**TASK BRIEF:**
Would you output the entries below only from the line containing "A: The cell volume per atom is 8 Å3/atom." through the line containing "Task: estimate the r2SCAN+rVV10 result for K2BaMgBi2", exactly as they stand and with both ends included?

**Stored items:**
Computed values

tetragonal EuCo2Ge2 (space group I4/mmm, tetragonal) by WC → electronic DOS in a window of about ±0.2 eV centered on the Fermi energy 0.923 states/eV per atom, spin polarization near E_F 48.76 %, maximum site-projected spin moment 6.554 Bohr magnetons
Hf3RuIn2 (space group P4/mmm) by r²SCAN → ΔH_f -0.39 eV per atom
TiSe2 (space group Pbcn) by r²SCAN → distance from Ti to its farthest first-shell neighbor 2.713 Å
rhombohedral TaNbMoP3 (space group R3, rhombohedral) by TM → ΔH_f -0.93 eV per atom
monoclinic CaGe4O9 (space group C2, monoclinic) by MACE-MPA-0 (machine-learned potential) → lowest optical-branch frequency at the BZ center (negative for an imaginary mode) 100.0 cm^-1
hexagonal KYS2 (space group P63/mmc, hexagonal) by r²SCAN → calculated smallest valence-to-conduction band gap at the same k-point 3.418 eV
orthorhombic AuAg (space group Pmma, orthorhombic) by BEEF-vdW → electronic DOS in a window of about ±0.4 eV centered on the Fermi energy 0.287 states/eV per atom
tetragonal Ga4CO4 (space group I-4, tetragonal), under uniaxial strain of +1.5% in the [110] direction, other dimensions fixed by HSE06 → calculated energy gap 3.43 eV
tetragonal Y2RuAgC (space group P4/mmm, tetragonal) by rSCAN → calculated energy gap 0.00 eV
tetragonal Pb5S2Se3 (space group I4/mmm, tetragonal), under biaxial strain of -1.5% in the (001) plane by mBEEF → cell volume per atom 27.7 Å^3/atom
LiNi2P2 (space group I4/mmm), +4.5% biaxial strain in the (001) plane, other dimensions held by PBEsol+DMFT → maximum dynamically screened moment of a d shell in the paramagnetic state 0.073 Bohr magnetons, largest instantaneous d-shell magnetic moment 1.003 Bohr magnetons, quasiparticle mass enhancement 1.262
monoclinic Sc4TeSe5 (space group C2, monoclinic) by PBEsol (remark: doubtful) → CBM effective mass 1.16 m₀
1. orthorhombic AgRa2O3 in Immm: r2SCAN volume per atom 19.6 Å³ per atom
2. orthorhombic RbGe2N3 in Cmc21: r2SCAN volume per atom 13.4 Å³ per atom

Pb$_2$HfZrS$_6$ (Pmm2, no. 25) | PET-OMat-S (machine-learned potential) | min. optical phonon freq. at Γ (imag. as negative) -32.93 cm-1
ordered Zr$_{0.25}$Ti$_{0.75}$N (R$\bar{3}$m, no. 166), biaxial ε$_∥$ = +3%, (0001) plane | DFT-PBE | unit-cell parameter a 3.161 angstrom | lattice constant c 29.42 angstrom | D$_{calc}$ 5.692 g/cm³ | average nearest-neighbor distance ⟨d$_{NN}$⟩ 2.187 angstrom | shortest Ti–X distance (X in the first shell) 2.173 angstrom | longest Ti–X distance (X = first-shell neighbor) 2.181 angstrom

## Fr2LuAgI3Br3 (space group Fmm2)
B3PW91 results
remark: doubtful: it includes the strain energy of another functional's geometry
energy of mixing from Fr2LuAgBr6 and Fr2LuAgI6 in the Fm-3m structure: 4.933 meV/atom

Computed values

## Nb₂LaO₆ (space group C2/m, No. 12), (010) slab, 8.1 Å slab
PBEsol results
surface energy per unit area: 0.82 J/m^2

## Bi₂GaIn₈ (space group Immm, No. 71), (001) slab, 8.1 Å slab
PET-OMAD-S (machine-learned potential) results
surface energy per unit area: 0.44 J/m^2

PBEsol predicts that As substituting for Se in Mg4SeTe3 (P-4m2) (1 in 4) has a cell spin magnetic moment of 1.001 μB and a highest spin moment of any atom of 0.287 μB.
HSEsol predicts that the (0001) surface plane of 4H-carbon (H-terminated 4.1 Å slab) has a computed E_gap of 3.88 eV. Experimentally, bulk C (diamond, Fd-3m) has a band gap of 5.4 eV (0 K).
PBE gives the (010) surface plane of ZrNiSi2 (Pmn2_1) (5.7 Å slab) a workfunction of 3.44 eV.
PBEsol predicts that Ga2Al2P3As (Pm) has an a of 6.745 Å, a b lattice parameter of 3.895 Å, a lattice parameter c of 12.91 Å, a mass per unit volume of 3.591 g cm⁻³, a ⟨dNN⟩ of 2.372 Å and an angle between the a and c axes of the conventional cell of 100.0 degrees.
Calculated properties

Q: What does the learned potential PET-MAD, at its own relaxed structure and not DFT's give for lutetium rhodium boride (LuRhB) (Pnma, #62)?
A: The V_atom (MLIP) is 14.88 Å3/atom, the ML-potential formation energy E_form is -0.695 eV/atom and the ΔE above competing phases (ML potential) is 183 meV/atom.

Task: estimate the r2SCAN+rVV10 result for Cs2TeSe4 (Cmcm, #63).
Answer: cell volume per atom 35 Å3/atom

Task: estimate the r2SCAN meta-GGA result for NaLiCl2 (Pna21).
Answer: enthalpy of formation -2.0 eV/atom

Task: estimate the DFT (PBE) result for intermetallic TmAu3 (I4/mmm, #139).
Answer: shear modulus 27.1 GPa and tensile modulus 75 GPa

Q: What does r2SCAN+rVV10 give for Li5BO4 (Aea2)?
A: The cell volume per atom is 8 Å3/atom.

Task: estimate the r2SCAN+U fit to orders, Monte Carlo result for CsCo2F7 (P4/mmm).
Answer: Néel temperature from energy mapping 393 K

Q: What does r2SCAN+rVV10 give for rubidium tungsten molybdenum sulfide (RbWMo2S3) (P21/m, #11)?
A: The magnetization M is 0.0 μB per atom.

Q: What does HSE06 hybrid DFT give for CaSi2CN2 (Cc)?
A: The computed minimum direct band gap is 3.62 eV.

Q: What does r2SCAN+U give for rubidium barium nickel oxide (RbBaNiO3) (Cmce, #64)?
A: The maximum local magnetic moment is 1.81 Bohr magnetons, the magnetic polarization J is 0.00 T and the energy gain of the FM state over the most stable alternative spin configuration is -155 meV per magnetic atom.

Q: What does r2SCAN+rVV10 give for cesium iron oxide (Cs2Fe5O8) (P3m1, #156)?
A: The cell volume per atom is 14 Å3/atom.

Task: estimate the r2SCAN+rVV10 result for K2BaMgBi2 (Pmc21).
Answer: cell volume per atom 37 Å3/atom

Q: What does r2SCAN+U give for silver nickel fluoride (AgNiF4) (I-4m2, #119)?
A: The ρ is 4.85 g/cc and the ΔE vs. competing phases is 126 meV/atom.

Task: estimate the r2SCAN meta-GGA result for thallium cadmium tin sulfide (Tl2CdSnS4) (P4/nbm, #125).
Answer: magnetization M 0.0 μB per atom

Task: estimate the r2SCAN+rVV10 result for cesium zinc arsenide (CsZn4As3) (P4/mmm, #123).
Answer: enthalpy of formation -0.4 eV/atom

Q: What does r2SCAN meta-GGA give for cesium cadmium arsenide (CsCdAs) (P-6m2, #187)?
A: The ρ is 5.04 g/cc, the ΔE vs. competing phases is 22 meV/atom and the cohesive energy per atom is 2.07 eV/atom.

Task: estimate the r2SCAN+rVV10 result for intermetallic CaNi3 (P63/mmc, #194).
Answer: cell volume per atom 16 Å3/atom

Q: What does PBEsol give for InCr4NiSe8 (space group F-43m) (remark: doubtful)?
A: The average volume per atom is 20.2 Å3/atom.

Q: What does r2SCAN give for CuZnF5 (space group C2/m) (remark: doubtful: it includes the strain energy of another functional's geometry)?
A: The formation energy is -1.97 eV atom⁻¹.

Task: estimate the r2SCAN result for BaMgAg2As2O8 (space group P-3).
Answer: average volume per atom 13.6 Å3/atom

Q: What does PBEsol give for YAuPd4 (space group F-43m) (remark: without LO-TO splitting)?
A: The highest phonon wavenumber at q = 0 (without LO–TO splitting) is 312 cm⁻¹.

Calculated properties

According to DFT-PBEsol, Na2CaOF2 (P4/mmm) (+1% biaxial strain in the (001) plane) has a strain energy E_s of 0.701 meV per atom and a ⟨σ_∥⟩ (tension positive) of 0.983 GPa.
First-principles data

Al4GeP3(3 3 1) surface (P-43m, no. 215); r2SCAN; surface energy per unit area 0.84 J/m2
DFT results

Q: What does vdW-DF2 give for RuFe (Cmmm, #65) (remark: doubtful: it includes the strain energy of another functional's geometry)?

**OUTPUT FOR THIS TASK:**
A: The cell volume per atom is 8 Å3/atom.

Task: estimate the r2SCAN+U fit to orders, Monte Carlo result for CsCo2F7 (P4/mmm).
Answer: Néel temperature from energy mapping 393 K

Q: What does r2SCAN+rVV10 give for rubidium tungsten molybdenum sulfide (RbWMo2S3) (P21/m, #11)?
A: The magnetization M is 0.0 μB per atom.

Q: What does HSE06 hybrid DFT give for CaSi2CN2 (Cc)?
A: The computed minimum direct band gap is 3.62 eV.

Q: What does r2SCAN+U give for rubidium barium nickel oxide (RbBaNiO3) (Cmce, #64)?
A: The maximum local magnetic moment is 1.81 Bohr magnetons, the magnetic polarization J is 0.00 T and the energy gain of the FM state over the most stable alternative spin configuration is -155 meV per magnetic atom.

Q: What does r2SCAN+rVV10 give for cesium iron oxide (Cs2Fe5O8) (P3m1, #156)?
A: The cell volume per atom is 14 Å3/atom.

Task: estimate the r2SCAN+rVV10 result for K2BaMgBi2 (Pmc21).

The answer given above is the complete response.